▸ Assignment
Would you please copy exactly the line with "Si 7.398 3.577 15.861" and all lines that follow it in the data below, through the last one?

(Recorded data)
▼
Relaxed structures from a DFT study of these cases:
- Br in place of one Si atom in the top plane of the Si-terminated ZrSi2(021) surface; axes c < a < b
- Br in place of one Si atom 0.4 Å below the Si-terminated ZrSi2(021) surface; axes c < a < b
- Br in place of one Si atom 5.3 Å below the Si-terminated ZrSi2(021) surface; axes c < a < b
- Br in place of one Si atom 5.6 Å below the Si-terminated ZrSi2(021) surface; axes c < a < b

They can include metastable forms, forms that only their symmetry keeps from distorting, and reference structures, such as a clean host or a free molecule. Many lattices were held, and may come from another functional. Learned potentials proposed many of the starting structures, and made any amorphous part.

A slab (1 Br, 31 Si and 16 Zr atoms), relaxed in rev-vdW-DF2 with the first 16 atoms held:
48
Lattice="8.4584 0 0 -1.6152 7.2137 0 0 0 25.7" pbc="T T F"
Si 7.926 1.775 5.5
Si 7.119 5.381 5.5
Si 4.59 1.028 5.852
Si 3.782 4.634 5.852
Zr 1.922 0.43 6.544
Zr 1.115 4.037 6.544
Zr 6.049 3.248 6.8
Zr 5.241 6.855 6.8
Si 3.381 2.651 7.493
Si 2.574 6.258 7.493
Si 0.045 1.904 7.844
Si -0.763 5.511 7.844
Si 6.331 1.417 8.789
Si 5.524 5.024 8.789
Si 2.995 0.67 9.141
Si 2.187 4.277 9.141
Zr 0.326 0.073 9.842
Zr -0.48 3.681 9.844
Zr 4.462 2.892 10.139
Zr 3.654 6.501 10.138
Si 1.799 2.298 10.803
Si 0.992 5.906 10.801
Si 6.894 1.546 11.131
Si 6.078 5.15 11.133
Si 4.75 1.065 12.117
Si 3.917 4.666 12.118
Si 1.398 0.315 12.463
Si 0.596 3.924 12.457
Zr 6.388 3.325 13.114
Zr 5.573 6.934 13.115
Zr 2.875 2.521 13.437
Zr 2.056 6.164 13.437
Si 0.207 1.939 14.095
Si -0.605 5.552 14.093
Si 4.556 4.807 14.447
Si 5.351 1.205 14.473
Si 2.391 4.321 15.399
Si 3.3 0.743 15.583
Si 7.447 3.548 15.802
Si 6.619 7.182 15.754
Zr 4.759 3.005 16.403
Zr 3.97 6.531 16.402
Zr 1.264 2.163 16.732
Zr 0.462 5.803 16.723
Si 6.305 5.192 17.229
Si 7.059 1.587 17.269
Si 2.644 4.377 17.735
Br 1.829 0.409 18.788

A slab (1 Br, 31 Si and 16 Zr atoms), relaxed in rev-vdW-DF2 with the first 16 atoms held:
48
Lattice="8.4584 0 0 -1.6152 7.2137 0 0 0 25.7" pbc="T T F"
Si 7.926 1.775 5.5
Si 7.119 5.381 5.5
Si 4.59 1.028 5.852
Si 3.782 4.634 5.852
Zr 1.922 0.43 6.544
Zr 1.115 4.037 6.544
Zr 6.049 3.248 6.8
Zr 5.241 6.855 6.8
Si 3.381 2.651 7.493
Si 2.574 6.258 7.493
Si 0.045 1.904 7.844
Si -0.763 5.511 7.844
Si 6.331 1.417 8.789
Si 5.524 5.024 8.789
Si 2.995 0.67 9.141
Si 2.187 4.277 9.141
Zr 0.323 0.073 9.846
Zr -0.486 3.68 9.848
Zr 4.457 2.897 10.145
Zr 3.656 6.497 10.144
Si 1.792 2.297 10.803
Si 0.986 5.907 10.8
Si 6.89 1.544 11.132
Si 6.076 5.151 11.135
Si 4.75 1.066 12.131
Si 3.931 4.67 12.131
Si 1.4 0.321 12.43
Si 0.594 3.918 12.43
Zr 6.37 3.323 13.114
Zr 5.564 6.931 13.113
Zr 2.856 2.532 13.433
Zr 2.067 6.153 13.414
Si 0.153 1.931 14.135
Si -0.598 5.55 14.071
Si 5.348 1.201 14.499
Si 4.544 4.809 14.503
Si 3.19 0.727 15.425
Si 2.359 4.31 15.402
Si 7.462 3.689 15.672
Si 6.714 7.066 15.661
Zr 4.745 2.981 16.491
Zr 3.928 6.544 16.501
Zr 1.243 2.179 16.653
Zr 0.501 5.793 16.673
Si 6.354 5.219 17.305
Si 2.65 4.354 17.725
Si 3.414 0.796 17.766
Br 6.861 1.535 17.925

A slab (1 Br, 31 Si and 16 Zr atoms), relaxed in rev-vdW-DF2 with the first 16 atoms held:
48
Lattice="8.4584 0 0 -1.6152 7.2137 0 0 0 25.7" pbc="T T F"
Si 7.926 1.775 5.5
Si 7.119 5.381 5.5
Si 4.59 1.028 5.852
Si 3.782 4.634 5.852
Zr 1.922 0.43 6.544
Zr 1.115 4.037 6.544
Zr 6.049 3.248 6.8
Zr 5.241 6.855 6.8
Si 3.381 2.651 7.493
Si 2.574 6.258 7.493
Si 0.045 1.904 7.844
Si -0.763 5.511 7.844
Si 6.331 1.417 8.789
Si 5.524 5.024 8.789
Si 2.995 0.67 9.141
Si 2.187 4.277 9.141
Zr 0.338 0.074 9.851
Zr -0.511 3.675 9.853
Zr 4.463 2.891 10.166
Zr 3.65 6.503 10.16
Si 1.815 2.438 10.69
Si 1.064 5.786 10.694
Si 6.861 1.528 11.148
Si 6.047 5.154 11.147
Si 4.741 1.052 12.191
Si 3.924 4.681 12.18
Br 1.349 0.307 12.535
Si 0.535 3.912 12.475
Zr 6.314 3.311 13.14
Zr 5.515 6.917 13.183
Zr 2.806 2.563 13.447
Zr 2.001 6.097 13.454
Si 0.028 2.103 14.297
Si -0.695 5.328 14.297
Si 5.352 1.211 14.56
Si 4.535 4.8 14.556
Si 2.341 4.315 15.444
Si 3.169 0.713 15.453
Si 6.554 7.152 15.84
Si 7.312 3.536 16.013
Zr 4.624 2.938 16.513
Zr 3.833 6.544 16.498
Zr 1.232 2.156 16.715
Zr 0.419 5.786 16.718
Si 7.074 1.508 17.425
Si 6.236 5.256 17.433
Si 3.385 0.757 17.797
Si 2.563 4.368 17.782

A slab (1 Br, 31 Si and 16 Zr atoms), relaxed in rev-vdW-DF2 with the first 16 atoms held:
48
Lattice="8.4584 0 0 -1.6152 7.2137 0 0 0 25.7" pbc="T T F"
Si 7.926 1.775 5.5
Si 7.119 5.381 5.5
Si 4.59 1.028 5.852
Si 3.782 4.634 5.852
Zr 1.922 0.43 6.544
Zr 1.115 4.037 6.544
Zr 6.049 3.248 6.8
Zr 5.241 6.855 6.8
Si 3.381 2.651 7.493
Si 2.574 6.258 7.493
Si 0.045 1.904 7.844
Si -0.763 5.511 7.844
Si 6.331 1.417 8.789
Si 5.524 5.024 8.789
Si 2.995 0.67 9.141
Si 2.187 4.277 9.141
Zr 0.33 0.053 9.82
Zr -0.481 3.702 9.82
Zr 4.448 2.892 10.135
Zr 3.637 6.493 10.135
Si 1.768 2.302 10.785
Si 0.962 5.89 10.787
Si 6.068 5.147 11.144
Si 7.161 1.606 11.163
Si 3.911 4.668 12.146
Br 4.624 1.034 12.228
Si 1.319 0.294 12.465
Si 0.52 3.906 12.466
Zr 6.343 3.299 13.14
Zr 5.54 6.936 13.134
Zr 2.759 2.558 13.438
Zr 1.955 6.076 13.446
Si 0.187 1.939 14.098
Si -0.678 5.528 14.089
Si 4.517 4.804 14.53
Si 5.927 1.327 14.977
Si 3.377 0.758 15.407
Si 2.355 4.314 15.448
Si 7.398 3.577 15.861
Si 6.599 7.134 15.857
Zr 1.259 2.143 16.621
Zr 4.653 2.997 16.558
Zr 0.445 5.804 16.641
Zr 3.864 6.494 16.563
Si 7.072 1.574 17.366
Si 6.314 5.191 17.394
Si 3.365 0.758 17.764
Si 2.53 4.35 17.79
▲
▸ Task answer
Si 7.398 3.577 15.861
Si 6.599 7.134 15.857
Zr 1.259 2.143 16.621
Zr 4.653 2.997 16.558
Zr 0.445 5.804 16.641
Zr 3.864 6.494 16.563
Si 7.072 1.574 17.366
Si 6.314 5.191 17.394
Si 3.365 0.758 17.764
Si 2.53 4.35 17.79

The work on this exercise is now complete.